*What the task requires*: When the line containing "As 7.207 10.158 3.207" is found in the data below, copy it and each line after it through the line containing "As 1.4 4.271 15.151", exactly and with no others.

=======

As 6.579 7.975 17.512
H 8.416 0.326 17.732
As 2.12 0.587 17.789
As 7.312 1.367 17.765
As 4.559 3.51 17.759
As 10.636 9.466 17.938
As 4.666 9.604 17.875
As 9.982 4.509 18.243
H 1.074 7.687 18.965
Al 3.004 3.958 19.436
O 9.604 -0.235 19.736
O 1.403 4.671 19.745
O 6.877 5.897 19.818
Al -0.171 3.755 19.856
Al 6.918 7.848 19.904
O -0.004 1.968 19.962
Al 8.632 5.711 19.967
Al 1.573 1.067 20.081
Al 7.465 1.751 20.19
O 6.941 9.62 20.182
O 4.519 0.366 20.311
O 8.772 7.486 20.395
Al 10.402 1.057 20.494
O 9.134 2.341 20.516
Al 8.332 10.674 20.511
O 3.819 5.168 20.555
Al 5.624 10.829 20.609
O 2.74 2.509 20.656
O 6.1 2.807 20.704
Al 4.5 1.979 20.755
O 7.126 0.173 20.945
Al 5.474 5.751 20.871
Al 2.128 5.848 21.034
O 5.454 7.519 21.079
O 1.145 -0.109 21.281
O 2.634 7.525 21.397
O 11.144 3.874 21.584
O 8.74 4.963 21.598
O 0.384 6.398 21.591
Al 9.85 8.248 21.649
O -0.302 8.901 21.835
O 9.132 9.873 21.871
Al 9.338 3.329 22.012
Al 4.143 8.324 22
O 4.737 10.041 22.003
O 10.499 0.744 22.273
O 6.24 5.137 22.401
Al 1.083 7.859 22.38
Al 0.659 10.409 22.364
O 4.416 2.664 22.494
Al 6.181 3.336 22.458
O 1.984 4.769 22.494
O 7.798 2.556 22.639
Al 0.183 4.997 22.622
Al 2.71 3.201 22.732
Al 7.927 5.905 22.914
O 9.297 7.164 22.98
O 1.94 9.401 23.024
Al 9.742 10.853 23.209
Al 11.412 1.845 23.335
O 1.24 2.421 23.303
Al 4.801 10.979 23.567
O 5.895 0.748 23.736
O 10.103 3.003 23.671
O 4.107 7.716 23.704
O 11.416 10.733 23.811
O 8.477 0.022 24.002
Al 7.478 1.48 24.005
O 3.538 0.514 24.104
O 1.237 7.3 24.079
O 7.098 7.068 24.213
O 6.119 3.152 24.308
O -0.403 5.172 24.311
Al 4.638 1.942 24.422
O 8.316 4.858 24.379
O 6.144 10.009 24.358
O 9.069 9.438 24.521
O 3.223 3.296 24.608
Al 8.819 7.717 24.615
Al 2.589 8.567 24.552
Al 5.401 7.181 24.768
O 3.777 9.964 24.837
Al 9.961 4.297 24.897
O -0.036 1.399 25.016
Al 7.725 10.445 24.952
Al 6.686 4.623 25.106
Al 1.527 2.387 25.205
O 5.124 5.477 25.259
Al 0.825 6.08 25.31
Al -0.127 -0.293 25.394
Al 3.027 -0.302 25.658
O 7.904 1.659 25.799
Al 3.611 4.61 25.798
O 2.483 5.893 25.927
O 1.364 10.727 25.916
O 9.575 6.957 25.952
Al 5.329 9.841 25.978
O 4.944 1.968 26.25
O 0.978 3.68 26.237
O 2.461 1.294 26.273
O 5.34 8.082 26.302
O 2.248 8.428 26.311
O 9.864 3.45 26.444
O 10.316 0.02 26.473
Al 9.535 1.655 26.589
O 7.121 10.244 26.588
Al 6.561 2.32 26.755
O 6.831 4.084 26.752
O 0.306 6.697 26.895
O 4.426 11.107 26.863
Al 10.595 7.532 27.236
O 11.151 9.231 27.256
Al 1.147 9.542 27.328
O 3.519 3.85 27.441
Al 3.505 2.03 27.523
Al 2.156 6.97 27.465
Al 1.103 3.647 27.975
Al 5.222 7.603 28.034
Al 10.63 10.805 27.982
O 3.846 6.515 28.235
Al 9.698 3.69 28.296
Al 7.697 10.005 28.254
O 0.476 11.116 28.344
O 9.386 1.915 28.361
O 6.905 2.008 28.419
Al 6.767 4.826 28.353
O 6.603 6.562 28.419
O 8.409 8.45 28.374
O 1.859 2.123 28.606
O 1.779 8.429 28.649
Al 4.758 11.206 28.629
O 11.354 4.091 28.692
O 1.687 5.285 28.694
O 9.056 11.1 28.718
O 8.474 4.887 28.781
O 10.349 6.74 28.829
O 4.717 9.144 28.763
O 4.455 1.324 28.885
Al 3.627 4.882 28.969
O 6.552 11.161 29.003
Al 8.447 6.845 29.099
Al 8.006 0.794 29.201
O 5.427 4.079 29.212
O 2.983 11.019 29.161
Al 1.562 0.444 29.323
Al -0.074 5.722 29.345
Al 3.072 9.257 29.567
Al 5.672 2.334 29.692
H 9.49 9.424 30.474

A periodic cell (Al58As56Ga24H5In24O81, charge +1), relaxed in r2SCAN:
248
Lattice="11.849 0 0 0 11.7451 0 -0.5169 -0.4714 31.2563" pbc="T T T"
As 0.932 0.739 0.218
As 7.907 1.976 0.237
As 4.143 4.735 0.212
As 8.068 7.653 0.242
As 10.686 4.886 0.394
H 5.247 5.768 0.379
As 0.696 6.561 0.474
As 3.453 9.367 0.633
As 9.546 9.606 0.566
Ga 8.065 11.477 1.326
In 0.069 2.83 1.489
In 5.748 8.659 1.565
Ga 2.667 11.495 1.601
In 5.704 3.011 1.734
Ga 2.633 5.757 1.908
Ga 9.023 5.939 1.87
In 11.707 8.646 1.905
H 9.406 0.636 2.594
As 4.107 1.339 3.018
As 7.415 4.443 3.14
As 4.18 7.199 3.221
As 7.207 10.158 3.207
As 10.322 1.651 3.327
As 1.443 4.159 3.314
As 1.412 10.179 3.313
As 10.152 7.304 3.508
In 5.658 -0.031 4.651
Ga 2.877 2.769 4.702
Ga 8.691 2.931 4.696
In 5.744 5.753 4.727
Ga 2.818 8.681 4.702
In 11.745 5.686 4.801
Ga 8.698 8.767 4.781
In 11.687 11.653 4.781
As 7.338 1.386 6.099
As 1.488 1.356 6.197
As 4.199 4.236 6.188
As 10.056 4.308 6.226
As 1.475 7.223 6.189
As 7.309 7.278 6.181
As 4.148 10.191 6.159
As 10.055 10.217 6.216
Ga 8.687 -0.058 7.634
Ga 2.817 5.734 7.628
In 11.684 8.69 7.648
In 5.785 2.799 7.683
In 11.7 2.819 7.653
Ga 8.693 5.814 7.656
In 5.734 8.743 7.676
Ga 2.807 11.622 7.676
As 4.178 1.333 9.143
As 10.077 1.359 9.089
As 1.437 4.31 9.1
As 7.347 4.329 9.118
As 4.152 7.207 9.086
As 10.063 7.25 9.124
As 1.43 10.161 9.119
As 7.352 10.217 9.111
Ga 8.739 2.851 10.543
In 11.67 -0.108 10.577
Ga 2.799 2.834 10.561
In 11.641 5.735 10.579
In 5.716 5.765 10.607
Ga 2.784 8.644 10.563
Ga 8.707 8.747 10.592
In 5.78 -0.107 10.651
As 1.401 1.409 12.006
As 7.39 1.439 12.043
As 1.382 7.2 12.024
As 7.321 7.255 12.026
As 4.195 10.067 12.01
As 10.091 4.233 12.066
As 4.14 4.267 12.08
As 10.094 10.193 12.069
Ga 2.802 -0.14 13.316
Ga 8.67 5.736 13.422
Ga 8.778 0.008 13.506
Ga 2.684 5.695 13.501
In -0.175 8.677 13.535
In -0.154 2.81 13.622
In 5.809 2.866 13.581
In 5.763 8.658 13.624
As 4.148 1.263 14.793
As 1.442 10.272 14.834
As 9.982 7.16 14.889
As 7.427 10.293 14.902
As 4.017 7.132 14.951
As 7.332 4.444 15.069
As 10.141 1.36 15.161
As 1.4 4.271 15.151
Ga 8.795 8.802 16.33
Ga 2.858 8.874 16.292
In 5.631 -0.186 16.375
Ga 2.791 2.54 16.411
Ga 8.71 2.949 16.475
In 11.536 5.801 16.499
In -0.08 -0.218 16.633
In 5.524 5.731 16.594
As 0.768 7.988 17.515
As 6.595 7.984 17.511
H 8.427 0.338 17.725
As 2.137 0.6 17.787
As 7.323 1.379 17.756
As 4.569 3.517 17.759
As 10.655 9.479 17.945
As 4.684 9.616 17.875
As 9.989 4.511 18.238
H 1.098 7.703 18.966
Al 3.002 3.95 19.432
O 9.59 -0.249 19.73
O 1.399 4.658 19.741
O 6.872 5.887 19.813
Al -0.171 3.739 19.851
Al 6.915 7.837 19.904
O -0.009 1.951 19.955
Al 8.628 5.703 19.962
Al 1.571 1.054 20.08
Al 7.457 1.743 20.182
O 6.933 9.606 20.188
O 4.5 0.354 20.308
O 8.768 7.476 20.392
Al 10.393 1.043 20.483
O 9.128 2.33 20.506
Al 8.318 10.665 20.51
O 3.813 5.156 20.557
Al 5.606 10.813 20.592
O 2.735 2.503 20.666
O 6.091 2.798 20.697
Al 4.495 1.965 20.754
O 7.109 0.164 20.931
Al 5.469 5.738 20.866
Al 2.121 5.835 21.033
O 5.448 7.505 21.076
O 1.143 -0.125 21.277
O 2.625 7.512 21.4
O 11.14 3.855 21.579
O 8.735 4.951 21.592
O 0.375 6.385 21.587
Al 9.843 8.238 21.647
O -0.309 8.888 21.837
O 9.124 9.864 21.869
Al 9.329 3.316 22
Al 4.137 8.308 21.996
O 4.721 10.027 21.994
O 10.491 0.731 22.264
O 6.235 5.125 22.4
Al 1.072 7.842 22.385
Al 0.654 10.393 22.358
O 4.413 2.646 22.495
Al 6.175 3.325 22.451
O 1.974 4.752 22.491
O 7.789 2.541 22.629
Al 0.175 4.984 22.614
Al 2.701 3.18 22.705
Al 7.921 5.895 22.906
O 9.291 7.152 22.977
O 1.926 9.383 23.032
Al 9.739 10.849 23.198
Al 11.403 1.835 23.323
O 1.236 2.398 23.296
Al 4.788 10.963 23.555
O 5.887 0.729 23.736
O 10.09 2.988 23.661
O 4.1 7.704 23.704
O 11.413 10.729 23.805
O 8.469 0.009 23.994
Al 7.468 1.465 23.995
O 3.527 0.499 24.098
O 1.233 7.272 24.085
O 7.093 7.056 24.214
O 6.115 3.134 24.305
O 11.439 5.155 24.305
O 6.13 9.987 24.346
Al 4.628 1.927 24.41
O 8.307 4.846 24.371
Al 2.581 8.546 24.548
O 9.062 9.426 24.523
O 3.217 3.283 24.601
Al 8.813 7.705 24.61
Al 5.397 7.172 24.765
O 3.762 9.952 24.833
Al 9.95 4.285 24.878
Al 7.712 10.43 24.936
O -0.057 1.402 25.016
Al 6.678 4.611 25.092
Al 1.521 2.383 25.189
O 5.12 5.467 25.255
Al 0.828 6.039 25.311
Al -0.132 -0.295 25.383
Al 3.013 -0.314 25.649
O 7.901 1.642 25.792
Al 3.609 4.596 25.787
O 2.491 5.886 25.934
O 9.568 6.943 25.949
O 1.348 10.727 25.932
Al 5.312 9.832 25.964
O 4.937 1.942 26.246
O 0.982 3.687 26.22
O 2.446 1.287 26.263
O 5.325 8.075 26.302
O 2.234 8.422 26.31
O 9.859 3.439 26.425
O 10.314 0.004 26.467
Al 9.542 1.642 26.56
O 7.103 10.245 26.576
Al 6.554 2.301 26.739
O 6.814 4.063 26.739
O 0.308 6.665 26.905
O 4.406 11.088 26.863
Al 10.602 7.511 27.219
O 11.146 9.211 27.257
Al 1.138 9.533 27.329
O 3.521 3.833 27.435
Al 3.498 2.013 27.508
Al 2.156 6.968 27.455
Al 1.097 3.632 27.96
Al 5.21 7.595 28.031
Al 10.619 10.786 27.969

=======

*Response to the task*:
As 7.207 10.158 3.207
As 10.322 1.651 3.327
As 1.443 4.159 3.314
As 1.412 10.179 3.313
As 10.152 7.304 3.508
In 5.658 -0.031 4.651
Ga 2.877 2.769 4.702
Ga 8.691 2.931 4.696
In 5.744 5.753 4.727
Ga 2.818 8.681 4.702
In 11.745 5.686 4.801
Ga 8.698 8.767 4.781
In 11.687 11.653 4.781
As 7.338 1.386 6.099
As 1.488 1.356 6.197
As 4.199 4.236 6.188
As 10.056 4.308 6.226
As 1.475 7.223 6.189
As 7.309 7.278 6.181
As 4.148 10.191 6.159
As 10.055 10.217 6.216
Ga 8.687 -0.058 7.634
Ga 2.817 5.734 7.628
In 11.684 8.69 7.648
In 5.785 2.799 7.683
In 11.7 2.819 7.653
Ga 8.693 5.814 7.656
In 5.734 8.743 7.676
Ga 2.807 11.622 7.676
As 4.178 1.333 9.143
As 10.077 1.359 9.089
As 1.437 4.31 9.1
As 7.347 4.329 9.118
As 4.152 7.207 9.086
As 10.063 7.25 9.124
As 1.43 10.161 9.119
As 7.352 10.217 9.111
Ga 8.739 2.851 10.543
In 11.67 -0.108 10.577
Ga 2.799 2.834 10.561
In 11.641 5.735 10.579
In 5.716 5.765 10.607
Ga 2.784 8.644 10.563
Ga 8.707 8.747 10.592
In 5.78 -0.107 10.651
As 1.401 1.409 12.006
As 7.39 1.439 12.043
As 1.382 7.2 12.024
As 7.321 7.255 12.026
As 4.195 10.067 12.01
As 10.091 4.233 12.066
As 4.14 4.267 12.08
As 10.094 10.193 12.069
Ga 2.802 -0.14 13.316
Ga 8.67 5.736 13.422
Ga 8.778 0.008 13.506
Ga 2.684 5.695 13.501
In -0.175 8.677 13.535
In -0.154 2.81 13.622
In 5.809 2.866 13.581
In 5.763 8.658 13.624
As 4.148 1.263 14.793
As 1.442 10.272 14.834
As 9.982 7.16 14.889
As 7.427 10.293 14.902
As 4.017 7.132 14.951
As 7.332 4.444 15.069
As 10.141 1.36 15.161
As 1.4 4.271 15.151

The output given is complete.